*What the task asks*.
Give back exactly the lines of the data below, starting with the line that has "CdTaN2 in P4/mmm" and going on through the line that has "rhombohedral AgAuLa2 in".

Dataset entries:
..............................
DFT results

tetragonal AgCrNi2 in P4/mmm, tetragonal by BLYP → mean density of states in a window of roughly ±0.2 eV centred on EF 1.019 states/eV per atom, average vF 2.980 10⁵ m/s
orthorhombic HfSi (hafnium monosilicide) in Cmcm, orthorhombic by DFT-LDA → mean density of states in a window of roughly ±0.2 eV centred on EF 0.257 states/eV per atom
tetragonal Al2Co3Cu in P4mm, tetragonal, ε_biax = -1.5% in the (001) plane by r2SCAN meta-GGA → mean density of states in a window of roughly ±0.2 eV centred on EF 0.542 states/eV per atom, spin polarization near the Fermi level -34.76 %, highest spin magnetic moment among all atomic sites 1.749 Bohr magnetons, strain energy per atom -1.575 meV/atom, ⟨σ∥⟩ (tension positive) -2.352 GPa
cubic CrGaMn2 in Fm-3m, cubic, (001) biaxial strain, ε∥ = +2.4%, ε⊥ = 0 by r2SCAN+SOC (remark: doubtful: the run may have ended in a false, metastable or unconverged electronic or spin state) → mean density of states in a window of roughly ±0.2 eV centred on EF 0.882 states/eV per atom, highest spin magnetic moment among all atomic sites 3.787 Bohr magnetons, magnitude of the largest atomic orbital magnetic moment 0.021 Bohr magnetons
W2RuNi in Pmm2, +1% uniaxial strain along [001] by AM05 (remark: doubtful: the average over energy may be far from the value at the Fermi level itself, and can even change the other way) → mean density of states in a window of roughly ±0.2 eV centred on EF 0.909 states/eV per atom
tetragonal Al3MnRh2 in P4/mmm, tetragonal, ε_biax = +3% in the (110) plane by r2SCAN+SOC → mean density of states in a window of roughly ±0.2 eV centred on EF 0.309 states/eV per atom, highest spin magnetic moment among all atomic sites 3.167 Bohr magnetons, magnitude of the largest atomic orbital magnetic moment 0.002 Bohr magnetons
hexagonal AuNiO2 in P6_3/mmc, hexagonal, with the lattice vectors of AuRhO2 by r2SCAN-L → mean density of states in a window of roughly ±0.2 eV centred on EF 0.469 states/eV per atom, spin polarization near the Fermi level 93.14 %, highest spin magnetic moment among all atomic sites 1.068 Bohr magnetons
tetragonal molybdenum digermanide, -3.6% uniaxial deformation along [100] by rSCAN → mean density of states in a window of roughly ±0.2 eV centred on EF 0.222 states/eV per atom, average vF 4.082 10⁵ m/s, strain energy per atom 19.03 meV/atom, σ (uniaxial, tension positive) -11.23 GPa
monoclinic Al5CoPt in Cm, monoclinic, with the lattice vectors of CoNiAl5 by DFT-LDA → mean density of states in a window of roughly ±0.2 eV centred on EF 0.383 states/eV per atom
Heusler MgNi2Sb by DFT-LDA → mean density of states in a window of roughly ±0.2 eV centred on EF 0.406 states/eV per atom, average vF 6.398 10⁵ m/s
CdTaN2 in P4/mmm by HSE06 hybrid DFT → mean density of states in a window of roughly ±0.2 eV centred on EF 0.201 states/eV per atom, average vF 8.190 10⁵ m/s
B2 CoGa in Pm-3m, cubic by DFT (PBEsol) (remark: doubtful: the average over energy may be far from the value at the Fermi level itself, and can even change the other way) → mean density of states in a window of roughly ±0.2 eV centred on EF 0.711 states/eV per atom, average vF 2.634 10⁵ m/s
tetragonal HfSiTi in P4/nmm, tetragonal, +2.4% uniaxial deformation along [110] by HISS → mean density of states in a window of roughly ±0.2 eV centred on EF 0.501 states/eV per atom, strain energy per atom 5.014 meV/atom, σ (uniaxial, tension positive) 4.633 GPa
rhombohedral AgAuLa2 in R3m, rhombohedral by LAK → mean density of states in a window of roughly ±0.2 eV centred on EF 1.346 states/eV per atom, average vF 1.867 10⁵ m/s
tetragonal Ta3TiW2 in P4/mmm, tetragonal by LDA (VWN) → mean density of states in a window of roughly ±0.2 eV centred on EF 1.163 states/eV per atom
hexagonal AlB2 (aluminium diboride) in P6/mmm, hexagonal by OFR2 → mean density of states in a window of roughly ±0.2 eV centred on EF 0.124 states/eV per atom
..............................
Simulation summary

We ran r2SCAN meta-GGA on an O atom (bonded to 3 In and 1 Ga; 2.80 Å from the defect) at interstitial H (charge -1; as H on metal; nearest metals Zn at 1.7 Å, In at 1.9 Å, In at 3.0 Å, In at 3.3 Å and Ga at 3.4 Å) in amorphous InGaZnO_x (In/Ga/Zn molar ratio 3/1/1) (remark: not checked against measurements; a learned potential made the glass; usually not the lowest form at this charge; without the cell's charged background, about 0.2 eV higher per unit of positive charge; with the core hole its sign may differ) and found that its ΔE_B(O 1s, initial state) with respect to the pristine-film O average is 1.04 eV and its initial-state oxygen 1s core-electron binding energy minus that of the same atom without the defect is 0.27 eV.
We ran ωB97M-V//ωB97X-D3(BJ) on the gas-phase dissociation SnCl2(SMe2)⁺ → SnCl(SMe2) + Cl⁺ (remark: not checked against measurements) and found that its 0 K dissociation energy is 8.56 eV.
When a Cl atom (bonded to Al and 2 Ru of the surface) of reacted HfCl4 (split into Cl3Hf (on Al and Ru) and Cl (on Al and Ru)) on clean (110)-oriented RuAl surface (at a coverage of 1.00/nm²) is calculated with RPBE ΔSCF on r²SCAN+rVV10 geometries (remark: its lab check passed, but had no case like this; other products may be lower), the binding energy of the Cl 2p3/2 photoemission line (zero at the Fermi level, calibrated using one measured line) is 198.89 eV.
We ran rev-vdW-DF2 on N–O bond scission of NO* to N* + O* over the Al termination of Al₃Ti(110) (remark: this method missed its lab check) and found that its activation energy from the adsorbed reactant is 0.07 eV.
..............................
*Problem solution*.
CdTaN2 in P4/mmm by HSE06 hybrid DFT → mean density of states in a window of roughly ±0.2 eV centred on EF 0.201 states/eV per atom, average vF 8.190 10⁵ m/s
B2 CoGa in Pm-3m, cubic by DFT (PBEsol) (remark: doubtful: the average over energy may be far from the value at the Fermi level itself, and can even change the other way) → mean density of states in a window of roughly ±0.2 eV centred on EF 0.711 states/eV per atom, average vF 2.634 10⁵ m/s
tetragonal HfSiTi in P4/nmm, tetragonal, +2.4% uniaxial deformation along [110] by HISS → mean density of states in a window of roughly ±0.2 eV centred on EF 0.501 states/eV per atom, strain energy per atom 5.014 meV/atom, σ (uniaxial, tension positive) 4.633 GPa
rhombohedral AgAuLa2 in R3m, rhombohedral by LAK → mean density of states in a window of roughly ±0.2 eV centred on EF 1.346 states/eV per atom, average vF 1.867 10⁵ m/s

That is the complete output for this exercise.